Look below for the line containing "0.433 states/eV per atom"; from there through the line containing "1.320 states/eV per atom", both lines included, please set down each line exactly and nothing else.

-------- GIVEN ENTRIES --------

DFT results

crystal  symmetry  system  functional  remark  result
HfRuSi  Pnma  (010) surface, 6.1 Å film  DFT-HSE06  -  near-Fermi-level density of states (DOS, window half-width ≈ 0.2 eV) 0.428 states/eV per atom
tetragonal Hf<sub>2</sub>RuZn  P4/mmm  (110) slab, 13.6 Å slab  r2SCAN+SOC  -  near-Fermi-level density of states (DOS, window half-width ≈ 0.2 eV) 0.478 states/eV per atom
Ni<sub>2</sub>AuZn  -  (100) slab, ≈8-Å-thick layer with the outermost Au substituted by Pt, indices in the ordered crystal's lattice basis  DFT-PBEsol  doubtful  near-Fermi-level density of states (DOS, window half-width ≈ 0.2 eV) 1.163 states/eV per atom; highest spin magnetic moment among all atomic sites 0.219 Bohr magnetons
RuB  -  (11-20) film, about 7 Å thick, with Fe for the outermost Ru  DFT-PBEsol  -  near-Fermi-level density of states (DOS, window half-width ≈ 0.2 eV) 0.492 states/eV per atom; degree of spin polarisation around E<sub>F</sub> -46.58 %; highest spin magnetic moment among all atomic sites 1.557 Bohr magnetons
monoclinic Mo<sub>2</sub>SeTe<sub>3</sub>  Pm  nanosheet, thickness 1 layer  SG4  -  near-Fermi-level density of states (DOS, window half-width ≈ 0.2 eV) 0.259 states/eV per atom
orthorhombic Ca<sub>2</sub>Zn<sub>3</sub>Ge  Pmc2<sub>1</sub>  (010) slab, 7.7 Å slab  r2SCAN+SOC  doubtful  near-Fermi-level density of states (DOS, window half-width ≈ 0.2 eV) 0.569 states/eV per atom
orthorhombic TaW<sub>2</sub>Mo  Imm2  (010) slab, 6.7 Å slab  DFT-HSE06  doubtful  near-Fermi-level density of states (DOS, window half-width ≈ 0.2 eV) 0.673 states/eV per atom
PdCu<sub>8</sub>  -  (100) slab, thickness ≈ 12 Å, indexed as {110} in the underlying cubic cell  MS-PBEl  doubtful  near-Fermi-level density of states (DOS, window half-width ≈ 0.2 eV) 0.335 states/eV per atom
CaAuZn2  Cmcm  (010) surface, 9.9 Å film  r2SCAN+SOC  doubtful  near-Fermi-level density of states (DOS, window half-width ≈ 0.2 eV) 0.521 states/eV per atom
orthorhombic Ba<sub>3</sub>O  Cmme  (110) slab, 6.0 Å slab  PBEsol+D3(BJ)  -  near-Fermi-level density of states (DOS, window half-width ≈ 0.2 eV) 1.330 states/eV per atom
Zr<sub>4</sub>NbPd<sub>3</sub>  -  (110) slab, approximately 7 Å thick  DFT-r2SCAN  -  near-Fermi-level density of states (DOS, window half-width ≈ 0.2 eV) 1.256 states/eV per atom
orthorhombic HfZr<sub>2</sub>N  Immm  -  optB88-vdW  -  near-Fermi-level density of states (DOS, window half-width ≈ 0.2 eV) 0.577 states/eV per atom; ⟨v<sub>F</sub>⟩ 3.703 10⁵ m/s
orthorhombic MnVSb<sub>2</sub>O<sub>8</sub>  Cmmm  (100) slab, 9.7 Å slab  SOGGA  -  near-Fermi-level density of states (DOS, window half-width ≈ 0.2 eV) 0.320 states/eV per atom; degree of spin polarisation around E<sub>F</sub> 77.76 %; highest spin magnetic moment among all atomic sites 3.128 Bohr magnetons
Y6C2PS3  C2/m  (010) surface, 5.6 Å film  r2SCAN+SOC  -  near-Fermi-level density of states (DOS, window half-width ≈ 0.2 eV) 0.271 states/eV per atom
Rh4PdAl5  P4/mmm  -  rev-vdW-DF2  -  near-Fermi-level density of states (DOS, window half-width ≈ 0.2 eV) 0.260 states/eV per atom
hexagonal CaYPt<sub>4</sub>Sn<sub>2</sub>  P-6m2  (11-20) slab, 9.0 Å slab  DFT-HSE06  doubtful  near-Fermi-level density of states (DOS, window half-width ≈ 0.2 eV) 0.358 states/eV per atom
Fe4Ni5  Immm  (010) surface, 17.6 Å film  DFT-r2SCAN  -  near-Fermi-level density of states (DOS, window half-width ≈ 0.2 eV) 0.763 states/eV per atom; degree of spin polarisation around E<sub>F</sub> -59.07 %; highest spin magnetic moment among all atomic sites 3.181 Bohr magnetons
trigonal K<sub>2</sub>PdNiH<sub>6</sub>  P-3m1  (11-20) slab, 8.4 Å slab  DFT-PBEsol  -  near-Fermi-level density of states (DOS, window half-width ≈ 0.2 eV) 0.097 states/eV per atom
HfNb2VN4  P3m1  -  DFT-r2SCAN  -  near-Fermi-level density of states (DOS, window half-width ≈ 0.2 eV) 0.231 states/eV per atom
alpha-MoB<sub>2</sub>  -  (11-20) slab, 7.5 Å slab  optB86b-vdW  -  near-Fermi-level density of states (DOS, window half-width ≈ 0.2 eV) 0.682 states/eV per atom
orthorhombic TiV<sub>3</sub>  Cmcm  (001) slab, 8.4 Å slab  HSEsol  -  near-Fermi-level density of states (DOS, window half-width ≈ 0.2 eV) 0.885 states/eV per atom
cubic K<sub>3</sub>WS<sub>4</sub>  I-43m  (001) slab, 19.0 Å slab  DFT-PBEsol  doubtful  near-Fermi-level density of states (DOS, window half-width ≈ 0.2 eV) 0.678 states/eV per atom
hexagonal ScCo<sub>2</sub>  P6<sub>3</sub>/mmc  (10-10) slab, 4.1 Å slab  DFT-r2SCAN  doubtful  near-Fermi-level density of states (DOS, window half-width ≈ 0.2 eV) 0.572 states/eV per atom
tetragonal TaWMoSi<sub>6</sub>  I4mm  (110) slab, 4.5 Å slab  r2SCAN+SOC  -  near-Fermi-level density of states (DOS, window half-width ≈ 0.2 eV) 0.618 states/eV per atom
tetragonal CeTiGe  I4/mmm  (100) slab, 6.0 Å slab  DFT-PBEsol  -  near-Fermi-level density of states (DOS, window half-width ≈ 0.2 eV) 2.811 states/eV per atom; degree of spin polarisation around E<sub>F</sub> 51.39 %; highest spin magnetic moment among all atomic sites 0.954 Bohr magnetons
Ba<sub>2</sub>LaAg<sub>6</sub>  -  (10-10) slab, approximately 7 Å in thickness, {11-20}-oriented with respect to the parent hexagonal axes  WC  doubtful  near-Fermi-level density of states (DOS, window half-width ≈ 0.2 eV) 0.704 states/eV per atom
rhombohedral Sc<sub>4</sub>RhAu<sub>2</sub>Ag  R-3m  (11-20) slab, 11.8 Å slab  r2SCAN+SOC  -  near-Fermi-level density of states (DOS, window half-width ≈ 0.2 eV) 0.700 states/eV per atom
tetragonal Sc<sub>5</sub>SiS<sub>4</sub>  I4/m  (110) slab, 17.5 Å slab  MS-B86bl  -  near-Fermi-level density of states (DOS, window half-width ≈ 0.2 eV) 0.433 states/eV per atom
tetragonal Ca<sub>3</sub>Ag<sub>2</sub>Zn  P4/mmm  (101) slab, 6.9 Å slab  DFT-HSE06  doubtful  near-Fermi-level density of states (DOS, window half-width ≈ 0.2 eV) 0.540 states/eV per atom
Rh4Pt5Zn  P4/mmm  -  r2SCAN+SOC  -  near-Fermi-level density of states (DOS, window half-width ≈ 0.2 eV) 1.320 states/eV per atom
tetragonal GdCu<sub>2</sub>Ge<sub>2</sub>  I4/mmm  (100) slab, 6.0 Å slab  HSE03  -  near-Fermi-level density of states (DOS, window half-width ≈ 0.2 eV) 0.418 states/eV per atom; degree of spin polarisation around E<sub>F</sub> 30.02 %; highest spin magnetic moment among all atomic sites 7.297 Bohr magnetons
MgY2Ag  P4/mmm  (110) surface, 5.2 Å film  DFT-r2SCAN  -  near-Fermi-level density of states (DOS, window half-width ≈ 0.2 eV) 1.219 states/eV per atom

--------

ANSWER:
tetragonal Sc<sub>5</sub>SiS<sub>4</sub>  I4/m  (110) slab, 17.5 Å slab  MS-B86bl  -  near-Fermi-level density of states (DOS, window half-width ≈ 0.2 eV) 0.433 states/eV per atom
tetragonal Ca<sub>3</sub>Ag<sub>2</sub>Zn  P4/mmm  (101) slab, 6.9 Å slab  DFT-HSE06  doubtful  near-Fermi-level density of states (DOS, window half-width ≈ 0.2 eV) 0.540 states/eV per atom
Rh4Pt5Zn  P4/mmm  -  r2SCAN+SOC  -  near-Fermi-level density of states (DOS, window half-width ≈ 0.2 eV) 1.320 states/eV per atom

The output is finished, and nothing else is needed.